PROBLEM TO SOLVE → Set down exactly the lines below between the line holding "-80.9 meV per magnetic atom | - |" and the line holding "42 meV per magnetic atom | - |", inclusive; no other line belongs in the answer.

PROVIDED RECORDS →

| Formula | Symmetry | Theory | Remark | Result | experiment |
|---|---|---|---|---|---|
| Tl<sub>2</sub>Mn<sub>2</sub>ThSe<sub>5</sub> | C2/m | DFT-r2SCAN | - | largest site-resolved magnetic moment 4.14 μ_B; net magnetization 0.00 T; magnetic energy difference ΔE = E<sub>other</sub> − E<sub>FM</sub> (lowest-energy other order) -80.9 meV per magnetic atom | - |
| YTh2O | P-3m1 | DFT-r2SCAN | - | largest site-resolved magnetic moment 0.04 μ_B; net magnetization 0.02 T; magnitude of the spin polarisation P at the Fermi energy 4 %; magnetic energy difference ΔE = E<sub>other</sub> − E<sub>FM</sub> (lowest-energy other order) 42 meV per magnetic atom | - |
| Ti3As | Pm-3n | DFT-r2SCAN | - | largest site-resolved magnetic moment 0.53 μ_B; net magnetization 0.43 T; magnitude of the spin polarisation P at the Fermi energy 15 %; magnetic energy difference ΔE = E<sub>other</sub> − E<sub>FM</sub> (lowest-energy other order) 7.4 meV per magnetic atom | - |
| BaRhH3 | Pm-3m | DFT-r2SCAN | the magnetic order is undecided | largest site-resolved magnetic moment 0.07 μ_B; net magnetization 0.03 T; magnitude of the spin polarisation P at the Fermi energy 3 %; magnetic energy difference ΔE = E<sub>other</sub> − E<sub>FM</sub> (lowest-energy other order) 1.4 meV per magnetic atom | - |
| FeRh<sub>3</sub> | Cmmm | DFT-r2SCAN | - | largest site-resolved magnetic moment 3.35 μ_B; net magnetization 0.00 T; magnitude of the spin polarisation P at the Fermi energy 0.0 %; magnetic energy difference ΔE = E<sub>other</sub> − E<sub>FM</sub> (lowest-energy other order) -61 meV per magnetic atom | - |
| HfBe<sub>2</sub> | Fd-3m | DFT-r2SCAN | - | largest site-resolved magnetic moment 0.50 μ_B; net magnetization 0.31 T; magnitude of the spin polarisation P at the Fermi energy 11 %; magnetic energy difference ΔE = E<sub>other</sub> − E<sub>FM</sub> (lowest-energy other order) 15 meV per magnetic atom | - |
| K2Ba | P63/mmc | DFT-r2SCAN | - | largest site-resolved magnetic moment 0.12 μ_B; net magnetization 0.02 T; magnitude of the spin polarisation P at the Fermi energy 7 % | - |
| MgHfCr<sub>4</sub>Ga<sub>2</sub> | P4/mmm | r2SCAN+rVV10 | - | largest site-resolved magnetic moment 3.49 μ_B; net magnetization 0.00 T; magnetic energy difference ΔE = E<sub>other</sub> − E<sub>FM</sub> (lowest-energy other order) -445 meV per magnetic atom | - |
| La<sub>2</sub>NiO<sub>4</sub> | Immm | r2SCAN+U | - | largest site-resolved magnetic moment 1.60 μ_B; net magnetization 0.00 T; magnetic energy difference ΔE = E<sub>other</sub> − E<sub>FM</sub> (lowest-energy other order) -122 meV per magnetic atom | La2NiO4 (phase not stated): ordered moment = 1.68 μB (for Ni, neutron diffraction) |
| lithium hexafluoroferrate (Li<sub>3</sub>FeF<sub>6</sub>) | C2 | r2SCAN+U | - | largest site-resolved magnetic moment 4.08 μ_B; net magnetization 0.00 T; magnetic energy difference ΔE = E<sub>other</sub> − E<sub>FM</sub> (lowest-energy other order) -1 meV per magnetic atom | - |
| cobalt(II) sulfide (CoS) | P4/nmm | DFT-PBEsol | the magnetic order is undecided | largest site-resolved magnetic moment 0.35 μ_B; net magnetization 0.00 T; magnitude of the spin polarisation P at the Fermi energy 0.0 %; magnetic energy difference ΔE = E<sub>other</sub> − E<sub>FM</sub> (lowest-energy other order) -1 meV per magnetic atom | - |
| Ni<sub>2</sub>SbTe<sub>2</sub> | P-3m1 | r2SCAN+rVV10 | - | largest site-resolved magnetic moment 0.49 μ_B; net magnetization 0.00 T; magnitude of the spin polarisation P at the Fermi energy 0.0 %; magnetic energy difference ΔE = E<sub>other</sub> − E<sub>FM</sub> (lowest-energy other order) -8 meV per magnetic atom | - |
| RhIrSi2 | P21/m | DFT-r2SCAN | the magnetic order is undecided | largest site-resolved magnetic moment 0.10 μ_B; net magnetization 0.02 T; magnitude of the spin polarisation P at the Fermi energy 9 %; magnetic energy difference ΔE = E<sub>other</sub> − E<sub>FM</sub> (lowest-energy other order) 2 meV per magnetic atom | - |
| ScFeZnGa<sub>4</sub> | P4/mmm | DFT-r2SCAN | - | largest site-resolved magnetic moment 2.19 μ_B; net magnetization 0.00 T; magnitude of the spin polarisation P at the Fermi energy 0.0 %; magnetic energy difference ΔE = E<sub>other</sub> − E<sub>FM</sub> (lowest-energy other order) -147.1 meV per magnetic atom | - |
| hafnium phosphide (HfP) | P-6m2 | DFT-r2SCAN | - | largest site-resolved magnetic moment 0.29 μ_B; net magnetization 0.24 T; magnitude of the spin polarisation P at the Fermi energy 5 %; magnetic energy difference ΔE = E<sub>other</sub> − E<sub>FM</sub> (lowest-energy other order) 85 meV per magnetic atom | - |
| ThFe2Si2 | I4/mmm | DFT-r2SCAN | - | largest site-resolved magnetic moment 2.31 μ_B; net magnetization 0.00 T; magnitude of the spin polarisation P at the Fermi energy 0.0 %; magnetic energy difference ΔE = E<sub>other</sub> − E<sub>FM</sub> (lowest-energy other order) -43.4 meV per magnetic atom | - |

WORKED SOLUTION →
| Tl<sub>2</sub>Mn<sub>2</sub>ThSe<sub>5</sub> | C2/m | DFT-r2SCAN | - | largest site-resolved magnetic moment 4.14 μ_B; net magnetization 0.00 T; magnetic energy difference ΔE = E<sub>other</sub> − E<sub>FM</sub> (lowest-energy other order) -80.9 meV per magnetic atom | - |
| YTh2O | P-3m1 | DFT-r2SCAN | - | largest site-resolved magnetic moment 0.04 μ_B; net magnetization 0.02 T; magnitude of the spin polarisation P at the Fermi energy 4 %; magnetic energy difference ΔE = E<sub>other</sub> − E<sub>FM</sub> (lowest-energy other order) 42 meV per magnetic atom | - |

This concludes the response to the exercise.